* _What to produce_
Print the lines of the data, starting with the first, up to and including the line where "Al -4.184 -5.13 7.451" appears.

[Data extracted from a collection]
-----

Al -2.104 -12.896 5.889
Cu -6.304 -10.279 5.944
Cu -2.099 -10.279 5.908
Al -2.104 -7.662 5.889
Cu -2.094 -5.125 5.946
Al -10.469 -17.974 5.966
Al -6.288 -17.967 6.006
Cu -10.467 -15.418 5.975
Cu -6.278 -15.415 5.968
Al -10.472 -12.843 5.968
Al -6.298 -12.846 5.958
Cu -10.471 -10.279 5.956
Al -10.472 -7.715 5.968
Al -6.298 -7.713 5.958
Cu -10.467 -5.14 5.975
Cu -6.278 -5.143 5.968
Al -10.469 -2.584 5.966
Al -6.288 -2.591 6.006
Cu -4.235 -12.89 7.418
Al -8.388 -10.279 7.445
Al -4.244 -10.279 7.408
Cu -4.235 -7.669 7.418
Cu -8.355 -17.968 7.468
Al -8.377 -15.418 7.453
Cu -12.554 -12.836 7.463
Cu -8.384 -12.848 7.459
Al -12.558 -10.279 7.451
Cu -12.554 -7.723 7.463
Cu -8.384 -7.71 7.459
Al -8.377 -5.14 7.453
Al -4.184 -5.13 7.451
Cu -8.355 -2.59 7.468
Cu -2.204 -11.672 8.007
Cu -2.204 -8.886 8.007
Cu -10.378 -19.276 8.161
Cu -10.476 -16.71 8.234
Cu -10.47 -14.14 8.217
Cu -6.285 -14.133 8.218
Cu -10.47 -11.558 8.215
Cu -6.31 -11.556 8.212
Cu -10.47 -9 8.215
Cu -6.31 -9.002 8.212
Cu -10.47 -6.418 8.217
Cu -6.285 -6.425 8.218
Cu -10.476 -3.848 8.234
Cu -10.378 -1.282 8.161
Cu -1.169 -10.279 9.483
Cu -12.253 -18.922 9.639
Cu -4.238 -11.585 9.621
Cu -4.238 -8.974 9.621
Cu -12.253 -1.636 9.639
Cu -12.558 -16.574 9.682
Cu -12.559 -14.088 9.691
Cu -8.37 -14.117 9.681
Cu -8.381 -11.565 9.689
Cu -8.381 -8.993 9.689
Cu -12.559 -6.47 9.691
Cu -8.37 -6.441 9.681
Cu -12.558 -3.984 9.682
Cu -10.448 -15.379 10.449
Al -10.473 -12.835 10.449
Cu -10.472 -10.279 10.438
Al -10.473 -7.723 10.449
Cu -10.448 -5.179 10.449
Al -6.291 -12.848 10.462
Cu -6.3 -10.279 10.466
Al -6.291 -7.71 10.462
Al -12.552 -15.408 11.932
Cu -8.409 -12.866 11.936
Al -8.405 -10.279 11.938
Cu -8.409 -7.692 11.936
Al -12.552 -5.15 11.932
Cu -10.468 -14.138 12.698
Cu -10.479 -11.562 12.691
Cu -10.479 -8.996 12.691
Cu -10.468 -6.42 12.698
Cu -12.558 -14.148 14.15
Cu -12.558 -6.41 14.15
Cu -10.464 -10.279 14.894
Al -12.506 -10.279 16.361

Relaxed structures from a DFT study of the reaction SiH3Cl(g) → SiH3* + Cl* (dissociative adsorption; SiH3 goes to the C atom and Cl to the Si atom) at an atom of a step's edge and the lower terrace's nearest (bare C and bare Si) on otherwise H-covered 4H-SiC(0001) with bilayer steps

They can include metastable forms and reference structures, such as a clean host or a free molecule. Learned potentials proposed many of the starting structures, and made any amorphous part.

A slab (C80ClH65Si81), relaxed in r2SCAN+rVV10 with the first 96 atoms held:
227
Lattice="12.2996 0 0 0 21.3035 0 0 0 22.5" pbc="T T F"
H 0 1.775 6
H 3.075 1.775 6
H 6.15 1.775 6
H 9.225 1.775 6
H 1.537 4.438 6
H 4.612 4.438 6
H 7.687 4.438 6
H 10.762 4.438 6
H 0 7.101 6
H 3.075 7.101 6
H 6.15 7.101 6
H 9.225 7.101 6
H 1.537 9.764 6
H 4.612 9.764 6
H 7.687 9.764 6
H 10.762 9.764 6
H 0 12.427 6
H 3.075 12.427 6
H 6.15 12.427 6
H 9.225 12.427 6
H 1.537 15.09 6
H 4.612 15.09 6
H 7.687 15.09 6
H 10.762 15.09 6
H 0 17.753 6
H 3.075 17.753 6
H 6.15 17.753 6
H 9.225 17.753 6
H 1.537 20.416 6
H 4.612 20.416 6
H 7.687 20.416 6
H 10.762 20.416 6
C 0 1.775 7.08
C 3.075 1.775 7.08
C 6.15 1.775 7.08
C 9.225 1.775 7.08
C 1.537 4.438 7.08
C 4.612 4.438 7.08
C 7.687 4.438 7.08
C 10.762 4.438 7.08
C 0 7.101 7.08
C 3.075 7.101 7.08
C 6.15 7.101 7.08
C 9.225 7.101 7.08
C 1.537 9.764 7.08
C 4.612 9.764 7.08
C 7.687 9.764 7.08
C 10.762 9.764 7.08
C 0 12.427 7.08
C 3.075 12.427 7.08
C 6.15 12.427 7.08
C 9.225 12.427 7.08
C 1.537 15.09 7.08
C 4.612 15.09 7.08
C 7.687 15.09 7.08
C 10.762 15.09 7.08
C 0 17.753 7.08
C 3.075 17.753 7.08
C 6.15 17.753 7.08
C 9.225 17.753 7.08
C 1.537 20.416 7.08
C 4.612 20.416 7.08
C 7.687 20.416 7.08
C 10.762 20.416 7.08
Si 0 0 7.707
Si 3.075 0 7.707
Si 6.15 0 7.707
Si 9.225 0 7.707
Si 1.537 2.663 7.707
Si 4.612 2.663 7.707
Si 7.687 2.663 7.707
Si 10.762 2.663 7.707
Si 0 5.326 7.707
Si 3.075 5.326 7.707
Si 6.15 5.326 7.707
Si 9.225 5.326 7.707
Si 1.537 7.989 7.707
Si 4.612 7.989 7.707
Si 7.687 7.989 7.707
Si 10.762 7.989 7.707
Si 0 10.652 7.707
Si 3.075 10.652 7.707
Si 6.15 10.652 7.707
Si 9.225 10.652 7.707
Si 1.537 13.315 7.707
Si 4.612 13.315 7.707
Si 7.687 13.315 7.707
Si 10.762 13.315 7.707
Si 0 15.978 7.707
Si 3.075 15.978 7.707
Si 6.15 15.978 7.707
Si 9.225 15.978 7.707
Si 1.537 18.641 7.707
Si 4.612 18.641 7.707
Si 7.687 18.641 7.707
Si 10.762 18.641 7.707
C 0 0.007 9.546
C 3.075 0.008 9.546
C 6.15 0.008 9.546
C 9.225 0.007 9.546
C 1.537 2.651 9.579
C 4.612 2.652 9.579
C 7.687 2.651 9.579
C 10.762 2.65 9.578
C -0.001 5.298 9.601
C 3.074 5.3 9.603
C 6.15 5.299 9.602
C 9.224 5.298 9.601
C 1.536 7.968 9.603
C 4.613 7.965 9.597
C 7.687 7.97 9.603
C 10.761 7.969 9.603
C -0.001 10.645 9.608
C 3.071 10.632 9.6
C 6.151 10.647 9.606
C 9.224 10.645 9.608
C 1.538 13.32 9.604
C 4.619 13.322 9.601
C 7.689 13.321 9.595
C 10.764 13.321 9.595
C 0.002 15.994 9.6
C 3.076 15.994 9.601
C 6.15 15.995 9.6
C 9.225 15.995 9.6
C 1.538 18.677 9.65
C 4.613 18.678 9.65
C 7.687 18.677 9.65
C 10.763 18.677 9.649
Si 0 1.758 10.172
Si 3.075 1.759 10.172
Si 6.149 1.758 10.172
Si 9.224 1.758 10.172
Si 1.537 4.403 10.231
Si 4.612 4.404 10.231
Si 7.687 4.402 10.231
Si 10.762 4.402 10.23
Si -0.001 7.067 10.235
Si 3.074 7.071 10.238
Si 6.149 7.069 10.237
Si 9.224 7.068 10.234
Si 1.534 9.742 10.245
Si 7.686 9.746 10.244
Si 10.761 9.745 10.244
Si 4.612 9.756 10.238
Si 3.084 12.413 10.191
Si 6.154 12.427 10.215
Si 9.225 12.43 10.206
Si 12.298 12.427 10.212
Si 1.539 15.102 10.221
Si 4.613 15.102 10.22
Si 7.688 15.1 10.214
Si 10.763 15.1 10.214
Si 0 17.772 10.245
Si 3.075 17.772 10.245
Si 6.15 17.772 10.245
Si 9.225 17.772 10.245
Si 1.538 20.498 10.258
Si 4.612 20.498 10.258
Si 7.687 20.498 10.258
Si 10.762 20.497 10.257
H 6.157 12.456 11.704
H 9.225 12.464 11.698
H 12.292 12.461 11.704
H 1.538 15.1 11.711
H 4.614 15.098 11.71
H 7.688 15.093 11.705
H 10.763 15.093 11.705
H 0 17.736 11.736
H 3.075 17.737 11.737
H 6.15 17.736 11.736
H 9.225 17.736 11.736
C -0.001 1.589 12.048
C 3.075 1.591 12.048
C 6.149 1.591 12.048
C 9.224 1.589 12.048
C 1.536 4.296 12.118
C 4.611 4.3 12.119
C 7.687 4.296 12.118
C 10.761 4.296 12.118
C 3.068 6.997 12.128
C 6.153 6.995 12.126
C 9.224 6.995 12.122
C 12.297 6.995 12.122
C 4.606 9.529 12.067
C 1.527 9.645 12.118
C 7.69 9.645 12.12
C 10.759 9.639 12.119
Si 1.537 0.522 12.347
Si 4.612 0.523 12.347
Si 7.686 0.522 12.347
Si 10.762 0.521 12.347
H 1.531 10.662 12.536
H 7.695 10.662 12.537
H 10.76 10.654 12.541
Si 3.074 3.368 12.72
Si 6.149 3.368 12.72
Si 9.224 3.365 12.719
Si 12.298 3.365 12.719
Si 1.532 6.088 12.738
Si 4.61 6.095 12.738
Si 7.689 6.087 12.737
Si 10.761 6.088 12.735
Si 9.223 8.773 12.75
Si 3.062 8.794 12.758
Si 6.153 8.789 12.756
Si 12.296 8.774 12.751
H 1.538 21.205 13.699
H 4.612 21.206 13.699
H 7.686 21.205 13.699
H 10.762 21.204 13.698
H 5.887 11.772 14.062
Cl 3.123 12.618 14.095
H 3.074 3.354 14.21
H 6.149 3.354 14.21
H 9.224 3.352 14.21
H 12.298 3.352 14.21
H 1.528 6.093 14.23
H 4.612 6.1 14.23
H 7.692 6.093 14.229
H 10.76 6.095 14.226
H 3.071 8.793 14.248
H 6.145 8.786 14.246
H 9.222 8.775 14.241
H 12.295 8.774 14.241
Si 4.805 11.922 15.058
H 4.486 10.621 15.679
H 5.186 12.915 16.083

A slab (C80ClH65Si81), relaxed in r2SCAN+rVV10 with the first 96 atoms held:
227
Lattice="12.2996 0 0 0 21.3035 0 0 0 22.5" pbc="T T F"
H 0 1.775 6
H 3.075 1.775 6
H 6.15 1.775 6
H 9.225 1.775 6
H 1.537 4.438 6
H 4.612 4.438 6
H 7.687 4.438 6
H 10.762 4.438 6
H 0 7.101 6
H 3.075 7.101 6
H 6.15 7.101 6
H 9.225 7.101 6
H 1.537 9.764 6
H 4.612 9.764 6
H 7.687 9.764 6
H 10.762 9.764 6
H 0 12.427 6
H 3.075 12.427 6
H 6.15 12.427 6
H 9.225 12.427 6
H 1.537 15.09 6
H 4.612 15.09 6
H 7.687 15.09 6
H 10.762 15.09 6
H 0 17.753 6
H 3.075 17.753 6
H 6.15 17.753 6
H 9.225 17.753 6
H 1.537 20.416 6
H 4.612 20.416 6
H 7.687 20.416 6
H 10.762 20.416 6
C 0 1.775 7.08
C 3.075 1.775 7.08
C 6.15 1.775 7.08
C 9.225 1.775 7.08
C 1.537 4.438 7.08
C 4.612 4.438 7.08
C 7.687 4.438 7.08
C 10.762 4.438 7.08
C 0 7.101 7.08
C 3.075 7.101 7.08
C 6.15 7.101 7.08
C 9.225 7.101 7.08
C 1.537 9.764 7.08
C 4.612 9.764 7.08
C 7.687 9.764 7.08
C 10.762 9.764 7.08
C 0 12.427 7.08
C 3.075 12.427 7.08
C 6.15 12.427 7.08
C 9.225 12.427 7.08
C 1.537 15.09 7.08
C 4.612 15.09 7.08
C 7.687 15.09 7.08
C 10.762 15.09 7.08
C 0 17.753 7.08
C 3.075 17.753 7.08
C 6.15 17.753 7.08
C 9.225 17.753 7.08
C 1.537 20.416 7.08
C 4.612 20.416 7.08
C 7.687 20.416 7.08
C 10.762 20.416 7.08
Si 0 0 7.707
Si 3.075 0 7.707
Si 6.15 0 7.707
Si 9.225 0 7.707
Si 1.537 2.663 7.707
Si 4.612 2.663 7.707
Si 7.687 2.663 7.707
Si 10.762 2.663 7.707
Si 0 5.326 7.707
Si 3.075 5.326 7.707
Si 6.15 5.326 7.707
Si 9.225 5.326 7.707
Si 1.537 7.989 7.707
Si 4.612 7.989 7.707
Si 7.687 7.989 7.707
Si 10.762 7.989 7.707
Si 0 10.652 7.707
Si 3.075 10.652 7.707
Si 6.15 10.652 7.707
Si 9.225 10.652 7.707
Si 1.537 13.315 7.707
Si 4.612 13.315 7.707
Si 7.687 13.315 7.707
Si 10.762 13.315 7.707
Si 0 15.978 7.707
Si 3.075 15.978 7.707
Si 6.15 15.978 7.707
Si 9.225 15.978 7.707
Si 1.537 18.641 7.707
Si 4.612 18.641 7.707
Si 7.687 18.641 7.707
Si 10.762 18.641 7.707
C 0.001 0.003 9.545
C 3.075 0.001 9.545
C 6.15 0.001 9.545
C 9.225 0.003 9.545
C 1.539 2.645 9.577
C 4.613 2.642 9.577
C 7.688 2.643 9.576
C 10.763 2.645 9.578
C 0.002 5.293 9.6
C 3.078 5.295 9.598
C 6.149 5.288 9.59
C 9.226 5.292 9.6
C 1.541 7.969 9.603
C 4.613 7.995 9.63
C 7.689 7.964 9.6
C 10.764 7.965 9.603
C 0.004 10.642 9.613
C 6.151 10.647 9.627
C 9.225 10.641 9.612
C 3.08 10.662 9.65
C 1.521 13.334 9.581
C 4.613 13.328 9.594
C 7.692 13.326 9.584
C 10.758 13.321 9.592
C 3.073 15.995 9.602
C 6.153 15.997 9.593
C 9.224 15.996 9.6
C 12.291 16 9.59
C 1.536 18.675 9.648
C 4.612 18.674 9.648
C 7.688 18.675 9.648
C 10.761 18.677 9.648
Si 6.151 1.75 10.171
Si 0.001 1.752 10.172
Si 3.075 1.75 10.171
Si 9.226 1.751 10.171
Si 1.54 4.396 10.228
Si 4.614 4.392 10.225
Si 7.688 4.393 10.225
Si 10.764 4.395 10.23
Si 0.003 7.061 10.235
Si 3.08 7.063 10.234
Si 6.15 7.055 10.218
Si 9.227 7.061 10.234
Si 10.765 9.74 10.247
Si 6.162 12.438 10.202
Si 9.222 12.428 10.205
Si 12.29 12.428 10.206
Si 3.059 12.464 10.151
Si 1.524 15.118 10.21
Si 4.618 15.114 10.216
Si 7.688 15.102 10.211
Si 10.76 15.101 10.211
Si 3.074 17.773 10.246
Si 6.151 17.771 10.243
Si 9.225 17.772 10.244
Si 12.296 17.772 10.242
Si 1.538 9.739 10.263
Si 7.689 9.737 10.252
Si 4.625 9.779 10.343
Si 1.537 20.493 10.256
Si 4.613 20.492 10.256
Si 7.688 20.492 10.255
Si 10.762 20.493 10.255
H 6.199 12.504 11.679
H 9.217 12.465 11.697
H 12.274 12.468 11.693
H 1.48 15.146 11.693
H 4.653 15.13 11.701
H 7.683 15.088 11.701
H 10.767 15.093 11.701
H 3.075 17.738 11.737
H 6.151 17.731 11.734
H 9.224 17.736 11.736
H 12.297 17.73 11.733
C 0.001 1.577 12.047
C 3.075 1.575 12.047
C 6.152 1.574 12.046
C 9.227 1.575 12.047
C 1.539 4.278 12.114
C 4.615 4.271 12.111
C 7.693 4.271 12.11
C 10.764 4.28 12.116
C 6.159 6.935 12.081
C 0.002 6.974 12.121
C 3.081 6.96 12.112
C 9.229 6.977 12.121
C 1.549 9.597 12.136
C 7.687 9.602 12.127
C 10.771 9.622 12.121
Cl 2.943 12.753 12.204
Si 1.538 0.509 12.346
Si 4.613 0.508 12.345
Si 7.689 0.508 12.345
Si 10.764 0.508 12.345
C 4.643 9.655 12.286
H 1.551 10.604 12.572
H 7.659 10.61 12.567
H 10.772 10.633 12.552
Si 3.077 3.348 12.717
Si 6.154 3.347 12.716
Si 9.228 3.348 12.716
Si 0.002 3.351 12.718
Si 1.54 6.065 12.732
Si 4.621 6.057 12.719
Si 7.694 6.057 12.722
Si 10.765 6.069 12.734
Si 0.003 8.745 12.757
Si 3.076 8.712 12.78
Si 6.187 8.667 12.763
Si 9.234 8.753 12.755
H 5.368 12.233 13.465
Si 4.693 10.948 13.715
H 1.537 21.19 13.696
H 4.614 21.189 13.696
H 7.689 21.19 13.696
H 10.765 21.188 13.695
H 0.003 3.342 14.208
H 3.078 3.341 14.207
H 6.155 3.341 14.206
H 9.225 3.34 14.207
H 1.544 6.077 14.223
H 4.636 6.086 14.21
H 7.675 6.072 14.212
H 10.765 6.078 14.225
H 6.306 8.479 14.229
H 12.292 8.747 14.247
H 9.24 8.759 14.244
H 3.028 8.633 14.268
H 3.35 11.148 14.304
H 5.477 10.314 14.803

A slab (C80ClH65Si81), relaxed in r2SCAN+rVV10 with the first 96 atoms held:
227
Lattice="12.2996 0 0 0 21.3035 0 0 0 22.5" pbc="T T F"
H 0 1.775 6
H 3.075 1.775 6
H 6.15 1.775 6
H 9.225 1.775 6
H 1.537 4.438 6
H 4.612 4.438 6
H 7.687 4.438 6
H 10.762 4.438 6
H 0 7.101 6
H 3.075 7.101 6
H 6.15 7.101 6
H 9.225 7.101 6
H 1.537 9.764 6
H 4.612 9.764 6
H 7.687 9.764 6
H 10.762 9.764 6
H 0 12.427 6
H 3.075 12.427 6
H 6.15 12.427 6
H 9.225 12.427 6
H 1.537 15.09 6
H 4.612 15.09 6
H 7.687 15.09 6
H 10.762 15.09 6
H 0 17.753 6
H 3.075 17.753 6
H 6.15 17.753 6
H 9.225 17.753 6
H 1.537 20.416 6
H 4.612 20.416 6
H 7.687 20.416 6
H 10.762 20.416 6
C 0 1.775 7.08
C 3.075 1.775 7.08
C 6.15 1.775 7.08
C 9.225 1.775 7.08
C 1.537 4.438 7.08
C 4.612 4.438 7.08
C 7.687 4.438 7.08
C 10.762 4.438 7.08
C 0 7.101 7.08
C 3.075 7.101 7.08
C 6.15 7.101 7.08
C 9.225 7.101 7.08
C 1.537 9.764 7.08
C 4.612 9.764 7.08
C 7.687 9.764 7.08
C 10.762 9.764 7.08
C 0 12.427 7.08
C 3.075 12.427 7.08
C 6.15 12.427 7.08
C 9.225 12.427 7.08
C 1.537 15.09 7.08
C 4.612 15.09 7.08
C 7.687 15.09 7.08
C 10.762 15.09 7.08
C 0 17.753 7.08
C 3.075 17.753 7.08
C 6.15 17.753 7.08
C 9.225 17.753 7.08
C 1.537 20.416 7.08
C 4.612 20.416 7.08
C 7.687 20.416 7.08
C 10.762 20.416 7.08
Si 0 0 7.707
Si 3.075 0 7.707
Si 6.15 0 7.707
Si 9.225 0 7.707
Si 1.537 2.663 7.707
Si 4.612 2.663 7.707
Si 7.687 2.663 7.707
Si 10.762 2.663 7.707
Si 0 5.326 7.707
Si 3.075 5.326 7.707
Si 6.15 5.326 7.707
Si 9.225 5.326 7.707
Si 1.537 7.989 7.707
Si 4.612 7.989 7.707
Si 7.687 7.989 7.707
Si 10.762 7.989 7.707
Si 0 10.652 7.707
Si 3.075 10.652 7.707
Si 6.15 10.652 7.707
Si 9.225 10.652 7.707
Si 1.537 13.315 7.707
Si 4.612 13.315 7.707
Si 7.687 13.315 7.707
Si 10.762 13.315 7.707
Si 0 15.978 7.707
Si 3.075 15.978 7.707
Si 6.15 15.978 7.707
Si 9.225 15.978 7.707
Si 1.537 18.641 7.707
Si 4.612 18.641 7.707
Si 7.687 18.641 7.707
Si 10.762 18.641 7.707
C 0 0.007 9.546
C 3.075 0.008 9.546
C 6.15 0.008 9.546
C 9.225 0.007 9.546
C 1.537 2.651 9.579
C 4.612 2.652 9.579
C 7.687 2.651 9.579
C 10.762 2.65 9.578
C -0.001 5.298 9.601
C 3.074 5.3 9.603
C 6.15 5.299 9.602
C 9.224 5.298 9.601
C 1.536 7.968 9.603
C 4.613 7.965 9.597
C 7.687 7.97 9.603
C 10.761 7.969 9.603
C -0.001 10.645 9.608
C 3.071 10.632 9.6
C 6.151 10.647 9.606
C 9.224 10.645 9.608
C 1.538 13.32 9.604
C 4.619 13.322 9.601
C 7.689 13.321 9.595
C 10.764 13.321 9.595
C 0.002 15.994 9.6
C 3.076 15.994 9.601
C 6.15 15.995 9.6
C 9.225 15.995 9.6
C 1.538 18.677 9.65
C 4.613 18.678 9.65
C 7.687 18.677 9.65
C 10.763 18.677 9.649
Si 0 1.758 10.172
Si 3.075 1.759 10.172
Si 6.149 1.758 10.172
Si 9.224 1.758 10.172
Si 1.537 4.403 10.231
Si 4.612 4.404 10.231
Si 7.687 4.402 10.231
Si 10.762 4.402 10.23
Si -0.001 7.067 10.235
Si 3.074 7.071 10.238
Si 6.149 7.069 10.237
Si 9.224 7.068 10.234
Si 1.534 9.742 10.245
Si 7.686 9.746 10.244
Si 10.761 9.745 10.244
Si 4.612 9.756 10.238
Si 3.084 12.413 10.191
Si 6.154 12.427 10.215
Si 9.225 12.43 10.206
Si 12.298 12.427 10.212
Si 1.539 15.102 10.221
Si 4.613 15.102 10.22
Si 7.688 15.1 10.214
Si 10.763 15.1 10.214
Si 0 17.772 10.245
Si 3.075 17.772 10.245
Si 6.15 17.772 10.245
Si 9.225 17.772 10.245
Si 1.538 20.498 10.258
Si 4.612 20.498 10.258
Si 7.687 20.498 10.258
Si 10.762 20.497 10.257
H 6.157 12.456 11.704
H 9.225 12.464 11.698
H 12.292 12.461 11.704
H 1.538 15.1 11.711
H 4.614 15.098 11.71
H 7.688 15.093 11.705
H 10.763 15.093 11.705
H 0 17.736 11.736
H 3.075 17.737 11.737
H 6.15 17.736 11.736
H 9.225 17.736 11.736
C -0.001 1.589 12.048
C 3.075 1.591 12.048
C 6.149 1.591 12.048
C 9.224 1.589 12.048
C 1.536 4.296 12.118
C 4.611 4.3 12.119
C 7.687 4.296 12.118
C 10.761 4.296 12.118
C 3.068 6.997 12.128
C 6.153 6.995 12.126
C 9.224 6.995 12.122
C 12.296 6.995 12.122
C 4.606 9.529 12.067
C 1.527 9.645 12.118
C 7.69 9.645 12.12
C 10.759 9.639 12.119
Si 1.537 0.522 12.347
Si 4.612 0.523 12.347
Si 7.686 0.522 12.347
Si 10.762 0.521 12.347
H 1.531 10.662 12.536
H 7.695 10.662 12.537
H 10.76 10.654 12.541
Si 3.074 3.368 12.72
Si 6.149 3.368 12.72
Si 9.224 3.365 12.719
Si 12.298 3.365 12.719
Si 1.532 6.088 12.738
Si 4.61 6.095 12.738
Si 7.689 6.087 12.737
Si 10.761 6.088 12.735
Si 9.223 8.773 12.75
Si 3.062 8.794 12.758
Si 6.153 8.789 12.756
Si 12.296 8.774 12.751
H 1.538 21.205 13.699
H 4.612 21.206 13.699
H 7.686 21.205 13.699
H 10.762 21.204 13.698
H 5.879 11.77 14.054
Cl 3.115 12.615 14.101
H 3.074 3.354 14.21
H 6.149 3.354 14.21
H 9.224 3.352 14.21
H 12.298 3.352 14.21
H 1.528 6.093 14.23
H 4.612 6.099 14.23
H 7.692 6.093 14.229
H 10.76 6.095 14.226
H 3.071 8.793 14.248
H 6.145 8.786 14.246
H 9.222 8.775 14.241
H 12.295 8.774 14.241
Si 4.803 11.922 15.056
H 4.488 10.623 15.683
H 5.19 12.919 16.076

-----

* _Solution for this task_
Al -2.104 -12.896 5.889
Cu -6.304 -10.279 5.944
Cu -2.099 -10.279 5.908
Al -2.104 -7.662 5.889
Cu -2.094 -5.125 5.946
Al -10.469 -17.974 5.966
Al -6.288 -17.967 6.006
Cu -10.467 -15.418 5.975
Cu -6.278 -15.415 5.968
Al -10.472 -12.843 5.968
Al -6.298 -12.846 5.958
Cu -10.471 -10.279 5.956
Al -10.472 -7.715 5.968
Al -6.298 -7.713 5.958
Cu -10.467 -5.14 5.975
Cu -6.278 -5.143 5.968
Al -10.469 -2.584 5.966
Al -6.288 -2.591 6.006
Cu -4.235 -12.89 7.418
Al -8.388 -10.279 7.445
Al -4.244 -10.279 7.408
Cu -4.235 -7.669 7.418
Cu -8.355 -17.968 7.468
Al -8.377 -15.418 7.453
Cu -12.554 -12.836 7.463
Cu -8.384 -12.848 7.459
Al -12.558 -10.279 7.451
Cu -12.554 -7.723 7.463
Cu -8.384 -7.71 7.459
Al -8.377 -5.14 7.453
Al -4.184 -5.13 7.451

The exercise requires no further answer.